_Exercise directions_:
Set down, exactly as written, every line from the top of the records below to the line containing "When Al<sub>16</sub>Co<sub>7</sub>Sc<sub>6</sub> (space", both ends included, and no others.

· · · ·

First-principles data

We ran DFT (r2SCAN) on Fe2Pt9In (space group P4/mmm) and found that its rigidity modulus is 81.5 GPa, its elastic modulus is 219 GPa, its Poisson ratio (ν) is 0.35, its ρ<sub>calc</sub> is 18.1 g/cm^3, its modulus of hydrostatic compression is 237 GPa and its universal elastic anisotropy index is 0.28.
We ran r²SCAN+rVV10 on Bi<sub>5</sub>InSr<sub>2</sub> (space group I4/mmm, no. 139) and found that its imaginary part of the interband dielectric function at 0.5 eV is 89, its imaginary part of the interband dielectric function at 0.75 eV is 75, its imaginary part of the interband dielectric function at 1 eV is 55, its imaginary part of the interband dielectric function at 1.25 eV is 37, its imaginary part of the interband dielectric function at 1.5 eV is 30 and its imaginary part of the interband dielectric function at 2 eV is 15.
When Al<sub>16</sub>Co<sub>7</sub>Sc<sub>6</sub> (space group Fm-3m, no. 225) is calculated with DFT (r2SCAN), the enthalpy of formation is -0.54 eV/atom.
We ran r²SCAN shifted to the HSE06 gap on MnS<sub>8</sub>V<sub>4</sub> (space group C2/m, no. 12) and found that its long-wavelength index of refraction is 3.83, its high-frequency dielectric constant is 14.7, its refractive index at a wavelength of 589 nm is 3.58, its long-wavelength refractive-index anisotropy is 0.655, its birefringence at 589 nm is 0.886 and its energy at which direct absorption first reaches 1 per micrometre is 1.11 eV.
We ran DFT (r2SCAN) on Zr2GeC MAX phase (space group P63/mmc) and found that its unscreened free-carrier plasma energy ħω_p is 4.66 eV, its lowest bare plasma energy over all polarisations is 4.12 eV, its lowest plasmon energy is 18.78 eV, its fraction of incident sunlight absorbed by an opaque specimen is 46 %, its daylight transmittance of a 10 nm film is 23 % and its width of the hyperbolic frequency range is 0.00 eV.
We ran DFT (r2SCAN) on praseodymium disilicide (space group I4<sub>1</sub>/amd, no. 141) and found that its EFG V<sub>zz</sub> (Si) is -2.71 ×10²¹ V/m² and its electric field gradient asymmetry η at the silicon nucleus is 0.90.
When CrMn<sub>4</sub>O<sub>8</sub> (space group C2/m, no. 12) is calculated with r²SCAN+U, the electron band mass is 1.00 m0.
We ran DFT (r2SCAN) on titanium diarsenide (space group Pnnm, no. 58) and found that its plasma energy is 1.70 eV, its v<sub>F</sub>,rms is 3.40 ×10⁵ m/s, its product of electrical resistivity ρ and carrier mean free path λ is 62.7 ×10⁻¹⁶ Ω m², its ω<sub>p</sub>,min is 1.19 eV, its largest intraband plasma frequency is 2.14 eV and its ρλ product along the best axis is 43.3 ×10⁻¹⁶ Ω m².
When La2Pt3GaGe4 (space group P-4m2) is calculated with DFT (r2SCAN), the shortest Pt–Ge bond length is 2.48 Å, the shortest Ga–Ge bond length is 2.60 Å and the shortest La–Ge bond length is 3.32 Å.
We ran DFT (r2SCAN) on EuTl<sub>2</sub> (space group P6<sub>3</sub>/mmc, no. 194) and found that its ε′(633 nm) is -5.2 and its Im(ε) at 633 nm is 38.
When Ti<sub>2</sub>W<sub>7</sub> (space group P-3m1, no. 164) is calculated with DFT (r2SCAN), the second-order elastic constant C<sub>11</sub> is 373 GPa, the second-order elastic constant C<sub>12</sub> is 217 GPa, the second-order elastic constant C<sub>13</sub> is 197 GPa, the second-order elastic constant C<sub>33</sub> is 420 GPa, the second-order elastic constant C<sub>44</sub> is 100 GPa and the second-order elastic constant C<sub>14</sub> is -16.0 GPa.
We ran DFT (r2SCAN) on Ga<sub>2</sub>Ir<sub>4</sub>La<sub>3</sub> (space group C2/m, no. 12) and found that its C<sub>abs</sub>/V of a small sphere in water (400–700 nm) is 14 μm²/μm³ and its C<sub>abs</sub>/V of a small sphere in water (700–1350 nm) is 5.0 μm²/μm³.
We ran DFT (r2SCAN) on the Mössbauer signal from 121Sb nuclei in CrSb<sub>2</sub>Zr<sub>6</sub> (space group P-62m, no. 189) and found that its chemical isomer shift of antimony with respect to InSb is 2.12 mm/s, its Mössbauer quadrupole coupling of antimony is -0.90 mm/s, its EFG V<sub>zz</sub> (Sb) is 2.06 ×10²¹ V/m² and its electric field gradient asymmetry η at the antimony nucleus is 0.08.
We ran hybrid DFT (HSE06) on HoAgS2 (space group P41212) (remark: 4f levels left out) and found that its computed band-gap energy is 2.62 eV.
When EuGe<sub>3</sub>Pt (space group I4mm, no. 107) is calculated with DFT (r2SCAN), the per-atom electron population of the occupied Eu(5d) states is 1.7, the E<sub>F</sub>-referenced center of mass of the occupied Eu 5d partial DOS is -3.97 eV, the per-atom electron population of the occupied Eu(4f) states is 6.8, the E<sub>F</sub>-referenced center of mass of the occupied Eu 4f partial DOS is -0.46 eV, the per-atom electron population of the occupied Pt(5d) states is 8.9 and the E<sub>F</sub>-referenced center of mass of the occupied Pt 5d partial DOS is -4.30 eV.
When Fe<sub>10</sub>LaSi<sub>2</sub> (space group Immm, no. 71) is calculated with DFT (r2SCAN), the density of electronic states at ε<sub>F</sub> is 0.58 per eV per atom.
When vanadium phosphide (space group Pnma, no. 62) is calculated with DFT (r2SCAN), the V 3d partial density of states at the Fermi level per eV per V atom is 0.61 and the P 3p partial density of states at the Fermi level per eV per P atom is 0.074.
When HoCrO4F (space group C2/m) is calculated with DFT (r2SCAN) (remark: 4f levels left out), the hull distance is 0.0 meV atom⁻¹ and the ρ<sub>calc</sub> is 4.85 g/cm^3.
We ran DFT (r2SCAN) on CuF<sub>6</sub>Rb<sub>2</sub>Rh (space group Fm-3m, no. 225) and found that its enthalpy of formation is -2.27 eV/atom.
We ran r²SCAN+U on PuTiF6 (space group P-1) and found that its opposite-spin valence band edge below the VBM is 4.61 eV and its E<sub>CBM</sub>(opposite spin) − E<sub>CBM</sub> is 0.98 eV.
We ran DFT (r2SCAN) on GdRh3B (space group Pm-3m) and found that its enthalpy of formation is -0.79 eV/atom.
When Ba5SrLa2Fe4O15 (space group Cc) is calculated with r²SCAN+U, the hull distance is 0.0 meV atom⁻¹ and the ρ<sub>calc</sub> is 5.88 g/cm^3.
We ran DFT (r2SCAN) on HfNi<sub>12</sub>Zn<sub>3</sub> (space group P4/mmm, no. 123) and found that its bulk resistivity times mean free path along the axis where the product is largest is 30.0 ×10⁻¹⁶ Ω m² and its spin polarization P of the electric current is 11 %.
When Al<sub>4</sub>Ga<sub>3</sub>Sr<sub>2</sub>Zn (space group P-4m2, no. 115) is calculated with DFT (r2SCAN), the mean net atomic charge of Sr from Bader analysis is 1.34 e, the mean net atomic charge of Zn from Bader analysis is -0.83 e, the mean net atomic charge of Ga from Bader analysis is -1.76 e and the mean net atomic charge of Al from Bader analysis is 0.86 e.
When CrMn<sub>3</sub>O<sub>24</sub>P<sub>6</sub> (space group R3, no. 146) is calculated with r²SCAN+U, the ∂E<sub>g</sub>/∂p is 15.7 meV/GPa, the computed dE_g/d ln V is -1.18 eV, the computed derivative of the smallest direct gap with respect to ln V is -1.21 eV, the logarithmic derivative of the magnetic moment with respect to volume is 0.39 and the modulus of hydrostatic compression is 75.0 GPa.
When the 121Sb Mössbauer spectrum of NaSb(SO4)2 (space group C2/m) is calculated with DFT (r2SCAN), the chemical isomer shift of antimony with respect to InSb is -12.92 mm/s, the Mössbauer quadrupole coupling of antimony is -1.07 mm/s, the EFG V<sub>zz</sub> (Sb) is 2.44 ×10²¹ V/m² and the electric field gradient asymmetry η at the antimony nucleus is 0.28.
We ran DFT (r2SCAN) on AuSrZn<sub>11</sub> (space group C2/m, no. 12) and found that its average Bader volume per Sr atom is 18.1 Å3, its average Bader volume per Au atom is 22.3 Å3 and its average Bader volume per Zn atom is 15.6 Å3.
When Ir<sub>3</sub>Se<sub>8</sub> (space group R-3, no. 148) is calculated with DFT (r2SCAN), the ε′(633 nm) is 20 and the Im(ε) at 633 nm is 9.7.
We ran DFT (r2SCAN) on AlMgPd<sub>2</sub> (space group Fm-3m, no. 225) and found that its enthalpy of formation is -0.83 eV/atom.
When Bi<sub>5</sub>Ga<sub>2</sub>In<sub>5</sub> (space group C2/m, no. 12) is calculated with r²SCAN+rVV10, the unscreened free-carrier plasma energy ħω_p is 5.25 eV, the lowest bare plasma energy over all polarisations is 3.46 eV, the lowest plasmon energy is 12.32 eV, the LSPR quality factor −ε′/ε″ (λ = 633 nm) is 0.93, the fraction of incident sunlight absorbed by an opaque specimen is 23 % and the daylight transmittance of a 10 nm film is 17 %.
When HfPtZn<sub>11</sub> (space group C2/m, no. 12) is calculated with DFT (r2SCAN), the plasma energy is 4.93 eV, the v<sub>F</sub>,rms is 7.20 ×10⁵ m/s, the product of electrical resistivity ρ and carrier mean free path λ is 15.5 ×10⁻¹⁶ Ω m², the ω<sub>p</sub>,min is 4.34 eV, the largest intraband plasma frequency is 5.70 eV and the ρλ product along the best axis is 12.0 ×10⁻¹⁶ Ω m².
We ran r²SCAN + spin-orbit coupling on Ta4Fe3 (space group P6/mmm) and found that its iron orbital moment m<sub>orb</sub> for S ∥ c is 0.042 Bohr magnetons and its orbital moment μ<sub>L</sub> of Fe for spins parallel to the a axis is 0.073 Bohr magnetons.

· · · ·

_Answer area_:
First-principles data

We ran DFT (r2SCAN) on Fe2Pt9In (space group P4/mmm) and found that its rigidity modulus is 81.5 GPa, its elastic modulus is 219 GPa, its Poisson ratio (ν) is 0.35, its ρ<sub>calc</sub> is 18.1 g/cm^3, its modulus of hydrostatic compression is 237 GPa and its universal elastic anisotropy index is 0.28.
We ran r²SCAN+rVV10 on Bi<sub>5</sub>InSr<sub>2</sub> (space group I4/mmm, no. 139) and found that its imaginary part of the interband dielectric function at 0.5 eV is 89, its imaginary part of the interband dielectric function at 0.75 eV is 75, its imaginary part of the interband dielectric function at 1 eV is 55, its imaginary part of the interband dielectric function at 1.25 eV is 37, its imaginary part of the interband dielectric function at 1.5 eV is 30 and its imaginary part of the interband dielectric function at 2 eV is 15.
When Al<sub>16</sub>Co<sub>7</sub>Sc<sub>6</sub> (space group Fm-3m, no. 225) is calculated with DFT (r2SCAN), the enthalpy of formation is -0.54 eV/atom.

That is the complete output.